_Problem requirements:_ In the listing below, find the line with "cubic GaSb (100)", then repeat exactly every line from the top through that one.
◇ ◇ ◇
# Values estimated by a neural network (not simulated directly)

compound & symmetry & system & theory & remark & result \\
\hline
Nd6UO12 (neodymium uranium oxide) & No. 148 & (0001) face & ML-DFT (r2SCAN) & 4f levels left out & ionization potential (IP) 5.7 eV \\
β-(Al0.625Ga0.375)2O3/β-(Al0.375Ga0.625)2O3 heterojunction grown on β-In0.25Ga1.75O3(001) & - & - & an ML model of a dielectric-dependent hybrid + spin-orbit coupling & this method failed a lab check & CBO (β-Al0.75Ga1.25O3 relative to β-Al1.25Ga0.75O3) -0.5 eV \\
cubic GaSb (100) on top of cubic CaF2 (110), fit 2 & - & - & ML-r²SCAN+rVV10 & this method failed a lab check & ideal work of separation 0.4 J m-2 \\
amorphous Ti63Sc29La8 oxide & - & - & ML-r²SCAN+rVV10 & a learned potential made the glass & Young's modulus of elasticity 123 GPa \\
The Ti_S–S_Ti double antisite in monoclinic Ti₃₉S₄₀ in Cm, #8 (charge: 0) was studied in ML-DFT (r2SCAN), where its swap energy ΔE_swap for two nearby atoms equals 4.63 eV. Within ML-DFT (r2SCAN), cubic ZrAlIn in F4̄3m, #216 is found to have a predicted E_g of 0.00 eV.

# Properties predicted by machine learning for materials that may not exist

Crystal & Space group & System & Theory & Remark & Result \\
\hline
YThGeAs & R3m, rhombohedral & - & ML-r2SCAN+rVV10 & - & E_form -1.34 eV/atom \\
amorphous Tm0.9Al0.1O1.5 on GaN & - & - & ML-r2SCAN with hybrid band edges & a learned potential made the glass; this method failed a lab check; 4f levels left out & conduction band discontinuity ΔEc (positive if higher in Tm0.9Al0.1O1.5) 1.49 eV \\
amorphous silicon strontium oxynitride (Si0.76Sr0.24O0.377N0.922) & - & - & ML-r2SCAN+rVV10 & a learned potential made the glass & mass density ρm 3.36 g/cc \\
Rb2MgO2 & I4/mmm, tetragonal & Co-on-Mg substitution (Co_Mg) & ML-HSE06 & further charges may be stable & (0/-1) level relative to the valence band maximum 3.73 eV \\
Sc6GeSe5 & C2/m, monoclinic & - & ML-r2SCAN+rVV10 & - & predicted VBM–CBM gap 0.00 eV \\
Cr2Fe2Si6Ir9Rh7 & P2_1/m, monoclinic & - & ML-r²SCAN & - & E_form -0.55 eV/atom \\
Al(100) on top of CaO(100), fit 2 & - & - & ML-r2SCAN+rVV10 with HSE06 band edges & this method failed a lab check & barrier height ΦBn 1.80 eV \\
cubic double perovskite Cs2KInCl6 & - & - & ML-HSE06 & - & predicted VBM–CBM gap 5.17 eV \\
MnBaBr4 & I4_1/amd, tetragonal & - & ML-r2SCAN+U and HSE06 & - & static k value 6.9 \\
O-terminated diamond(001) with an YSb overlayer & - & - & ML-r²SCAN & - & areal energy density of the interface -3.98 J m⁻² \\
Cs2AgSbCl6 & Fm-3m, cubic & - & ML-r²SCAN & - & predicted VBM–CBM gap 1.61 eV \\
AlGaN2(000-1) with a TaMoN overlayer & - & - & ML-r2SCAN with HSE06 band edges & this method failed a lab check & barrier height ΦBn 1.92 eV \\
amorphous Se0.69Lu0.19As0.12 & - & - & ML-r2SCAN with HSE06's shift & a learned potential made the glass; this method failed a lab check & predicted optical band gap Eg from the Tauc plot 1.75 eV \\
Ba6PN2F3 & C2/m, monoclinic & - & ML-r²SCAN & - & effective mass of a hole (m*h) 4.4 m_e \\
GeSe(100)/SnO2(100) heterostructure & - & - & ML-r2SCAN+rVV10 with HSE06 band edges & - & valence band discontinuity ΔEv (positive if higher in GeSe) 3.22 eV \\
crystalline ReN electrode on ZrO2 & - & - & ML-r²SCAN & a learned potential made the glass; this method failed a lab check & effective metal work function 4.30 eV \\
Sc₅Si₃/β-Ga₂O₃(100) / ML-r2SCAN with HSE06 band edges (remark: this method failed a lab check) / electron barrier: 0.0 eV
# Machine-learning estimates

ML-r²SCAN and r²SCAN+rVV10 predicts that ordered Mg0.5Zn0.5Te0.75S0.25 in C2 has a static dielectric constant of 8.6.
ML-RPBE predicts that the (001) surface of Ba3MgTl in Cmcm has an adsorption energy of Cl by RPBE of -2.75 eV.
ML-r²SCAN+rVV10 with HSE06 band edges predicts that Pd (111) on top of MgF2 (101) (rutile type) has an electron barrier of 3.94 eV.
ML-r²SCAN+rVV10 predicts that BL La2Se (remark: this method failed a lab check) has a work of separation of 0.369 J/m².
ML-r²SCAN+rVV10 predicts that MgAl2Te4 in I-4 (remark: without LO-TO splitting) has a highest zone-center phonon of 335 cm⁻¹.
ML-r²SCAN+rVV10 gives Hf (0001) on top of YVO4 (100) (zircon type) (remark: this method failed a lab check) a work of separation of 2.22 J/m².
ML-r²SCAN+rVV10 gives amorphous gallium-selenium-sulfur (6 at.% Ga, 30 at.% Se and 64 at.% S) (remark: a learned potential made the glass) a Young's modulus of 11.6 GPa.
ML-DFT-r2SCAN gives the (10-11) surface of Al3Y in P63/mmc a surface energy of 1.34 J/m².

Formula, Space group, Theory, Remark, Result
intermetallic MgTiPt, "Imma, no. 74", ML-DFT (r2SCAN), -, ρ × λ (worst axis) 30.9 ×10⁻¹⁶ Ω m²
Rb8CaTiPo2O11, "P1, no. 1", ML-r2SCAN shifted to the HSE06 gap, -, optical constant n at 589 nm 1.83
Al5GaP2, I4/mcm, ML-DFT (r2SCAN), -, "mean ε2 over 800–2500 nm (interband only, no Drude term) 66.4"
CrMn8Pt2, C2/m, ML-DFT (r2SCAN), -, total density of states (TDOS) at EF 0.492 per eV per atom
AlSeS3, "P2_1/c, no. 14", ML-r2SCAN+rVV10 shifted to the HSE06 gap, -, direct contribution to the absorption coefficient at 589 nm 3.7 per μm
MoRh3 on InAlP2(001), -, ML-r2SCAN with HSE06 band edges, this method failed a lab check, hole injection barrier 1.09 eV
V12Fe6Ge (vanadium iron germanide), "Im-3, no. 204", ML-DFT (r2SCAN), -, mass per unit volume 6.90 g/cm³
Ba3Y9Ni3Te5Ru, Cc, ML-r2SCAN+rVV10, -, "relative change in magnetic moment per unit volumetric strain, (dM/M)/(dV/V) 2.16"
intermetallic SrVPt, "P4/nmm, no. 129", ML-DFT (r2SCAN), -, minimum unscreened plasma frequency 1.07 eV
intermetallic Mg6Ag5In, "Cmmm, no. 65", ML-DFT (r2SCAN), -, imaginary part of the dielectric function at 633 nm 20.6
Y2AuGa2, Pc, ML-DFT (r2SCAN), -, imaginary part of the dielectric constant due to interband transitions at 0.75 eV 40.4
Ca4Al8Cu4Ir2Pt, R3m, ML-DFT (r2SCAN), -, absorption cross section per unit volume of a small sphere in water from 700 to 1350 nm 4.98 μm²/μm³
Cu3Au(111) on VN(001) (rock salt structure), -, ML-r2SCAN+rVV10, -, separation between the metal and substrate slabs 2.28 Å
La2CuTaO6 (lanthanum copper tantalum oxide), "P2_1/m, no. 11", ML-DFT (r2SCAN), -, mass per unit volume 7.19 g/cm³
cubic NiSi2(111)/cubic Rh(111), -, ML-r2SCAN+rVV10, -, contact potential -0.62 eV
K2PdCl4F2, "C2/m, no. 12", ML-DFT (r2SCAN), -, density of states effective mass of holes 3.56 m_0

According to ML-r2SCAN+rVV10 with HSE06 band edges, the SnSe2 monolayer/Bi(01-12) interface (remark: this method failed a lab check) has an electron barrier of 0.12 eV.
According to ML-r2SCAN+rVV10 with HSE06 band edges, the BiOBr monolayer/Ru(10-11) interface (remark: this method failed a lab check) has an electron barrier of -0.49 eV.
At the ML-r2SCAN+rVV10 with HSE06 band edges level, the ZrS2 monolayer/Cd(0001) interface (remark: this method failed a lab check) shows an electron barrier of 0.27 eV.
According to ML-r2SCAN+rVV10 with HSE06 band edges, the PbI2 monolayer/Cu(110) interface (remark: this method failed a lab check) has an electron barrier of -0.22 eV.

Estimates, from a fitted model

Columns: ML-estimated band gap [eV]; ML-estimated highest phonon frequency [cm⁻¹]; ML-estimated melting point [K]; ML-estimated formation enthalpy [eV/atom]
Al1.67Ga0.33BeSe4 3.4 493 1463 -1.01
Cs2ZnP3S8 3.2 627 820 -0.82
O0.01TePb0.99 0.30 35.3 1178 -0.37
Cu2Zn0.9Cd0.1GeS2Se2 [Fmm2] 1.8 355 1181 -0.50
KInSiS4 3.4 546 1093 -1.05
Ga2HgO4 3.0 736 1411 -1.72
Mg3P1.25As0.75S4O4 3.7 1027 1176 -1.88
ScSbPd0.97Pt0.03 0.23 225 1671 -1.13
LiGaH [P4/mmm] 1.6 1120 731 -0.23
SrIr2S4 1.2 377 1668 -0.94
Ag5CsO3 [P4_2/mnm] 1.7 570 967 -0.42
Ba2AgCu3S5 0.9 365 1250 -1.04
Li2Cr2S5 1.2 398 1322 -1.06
◇ ◇ ◇
_Answer section:_
# Values estimated by a neural network (not simulated directly)

compound & symmetry & system & theory & remark & result \\
\hline
Nd6UO12 (neodymium uranium oxide) & No. 148 & (0001) face & ML-DFT (r2SCAN) & 4f levels left out & ionization potential (IP) 5.7 eV \\
β-(Al0.625Ga0.375)2O3/β-(Al0.375Ga0.625)2O3 heterojunction grown on β-In0.25Ga1.75O3(001) & - & - & an ML model of a dielectric-dependent hybrid + spin-orbit coupling & this method failed a lab check & CBO (β-Al0.75Ga1.25O3 relative to β-Al1.25Ga0.75O3) -0.5 eV \\
cubic GaSb (100) on top of cubic CaF2 (110), fit 2 & - & - & ML-r²SCAN+rVV10 & this method failed a lab check & ideal work of separation 0.4 J m-2 \\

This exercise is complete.